Please write out the listing beneath this sentence exactly, from its first line to the line with "compound; space group;", and stop there.

_____

Computed values

compound; space group; case; method; remark; result; measured
BaCo3Cu2; P6/mmm; -; DFT (r2SCAN); -; "electronic DOS in a window of about ±0.2 eV centered on the Fermi energy 0.573 states/eV per atom; electron spin polarization in an energy window around EF -52.89 %; Voigt–Reuss–Hill shear modulus 30.44 GPa; VRH Young's modulus 81.95 GPa; elastic modulus C11 127.3 GPa; elastic modulus C12 85.43 GPa"; -
Ni7Cu3; C2/m; -; MACE-MPA-0 (machine-learned potential); without LO-TO splitting; highest optical phonon frequency at Γ 259 1/cm; -
Pt6GeSi2; Fmmm; +1.6% biaxial strain in the (001) plane; DFT (LDA); -; electronic DOS in a window of about ±0.2 eV centered on the Fermi energy 0.266 states/eV per atom; -
MnSnSe4; P2/m; spins up-down-up-down; hybrid DFT (HSE06); -; net magnetic moment μ 0.00 μB/atom; -
CuAl2O4; Fd-3m; +1% uniaxial strain along [001]; HSE12; -; net magnetic moment μ 0.14 μB/atom; -
SrYF5; C2/c; -; BLYP; doubtful: it includes the strain energy of another functional's geometry; formation enthalpy -4.27 eV atom⁻¹; -
BaLaAgSe3; P2_1/m; -; vdW-DF2; -; "strong optical absorption onset E_onset at 10 μm⁻¹ 2.511 eV; reflectance at 589 nm 27.16 %; n at 589 nm 3.161; extinction coefficient κ (λ = 589 nm) 0.210; n at 193 nm 1.663; extinction coefficient κ (λ = 193 nm) 2.013"; -
CaRhIn; Pnma; -; DFT (r2SCAN); -; formation enthalpy -0.61 eV atom⁻¹; -
ScTiPbN; P-3m1; -; SCAN+rVV10; -; atomic volume 16.1 Å^3/atom; -
AgCu7; Fm-3m; -; N12; -; "electronic DOS in a window of about ±0.2 eV centered on the Fermi energy 0.301 states/eV per atom; Voigt–Reuss–Hill shear modulus 50.28 GPa; VRH Young's modulus 133.6 GPa; elastic modulus C11 165.8 GPa; elastic modulus C12 111.9 GPa; elastic modulus C44 76.23 GPa"; -
CaGaSn; P6_3/mmc; -; DFT (r2SCAN); -; atomic volume 25.6 Å^3/atom; -
CsKTeSe; P3m1; -; DFT (LDA); -; effective mass of electrons 0.24 m_e; -
TiPdAu; I4mm; -; SOGGA; -; "electronic DOS in a window of about ±0.2 eV centered on the Fermi energy 0.501 states/eV per atom; avg. Fermi velocity vF 3.702 10⁵ m/s; Voigt–Reuss–Hill shear modulus 54.34 GPa; VRH Young's modulus 149.0 GPa; elastic modulus C11 218.0 GPa; elastic modulus C12 202.4 GPa"; -
rutile VO2; P4_2/mnm; -0.75% uniaxial strain along [110]; MACE-MPA-0 (machine-learned potential); -; "E_strain 0.533 meV per atom; tension-positive uniaxial stress -2.220 GPa"; -
PbVF6; R-3m; -; DFT (LDA); -; "electronic DOS in a window of about ±0.2 eV centered on the Fermi energy 0.887 states/eV per atom; electron spin polarization in an energy window around EF 100 %; highest spin moment of any atom 0.924 Bohr magnetons"; -
Mg2SnSiN4; I-42m; -; PBEsol+D3; -; effective mass of electrons 0.24 m_e; -
In5Sb3S; P6_3/mcm; -; DFT (PBEsol); -; electronic DOS in a window of about ±0.4 eV centered on the Fermi energy 0.466 states/eV per atom; -
InAlTe2; I4/mcm; -; SevenNet-l3i5 (machine-learned potential); -; atomic volume 32.5 Å^3/atom; -
Co4VGe; Pmc2_1; -; DFT (r2SCAN); doubtful: the cells may differ in a second way, such as a distortion that only some of them made, so their differences needn't come from the stated change; highest spin moment of any atom 1.181 Bohr magnetons; -
Sc3Al; Pm-3m; -; HSEsol; -; atomic volume 21.4 Å^3/atom; -
CBrN; P4/nmm; -; DFT (LDA); -; calculated lowest direct band-gap energy E_dir 5.344 eV; -
Li3N; P6/mmm; -; DFT (PBEsol); without LO-TO splitting; highest optical phonon frequency at Γ 680 1/cm; -
MnNi3Co2; Amm2; -; DFT (PBEsol); -; atomic volume 10.5 Å^3/atom; -
MnS; P6_3mc; -; LDA+SOC; not the ground state; "electronic DOS in a window of about ±0.2 eV centered on the Fermi energy 0.503 states/eV per atom; highest spin moment of any atom 4.292 Bohr magnetons; maximum absolute site-resolved orbital moment m_orb 0.005 Bohr magnetons"; ordered moment = 5 μB (wurtzite, for Mn)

_____

* **TASK RESULT**
Computed values

compound; space group; case; method; remark; result; measured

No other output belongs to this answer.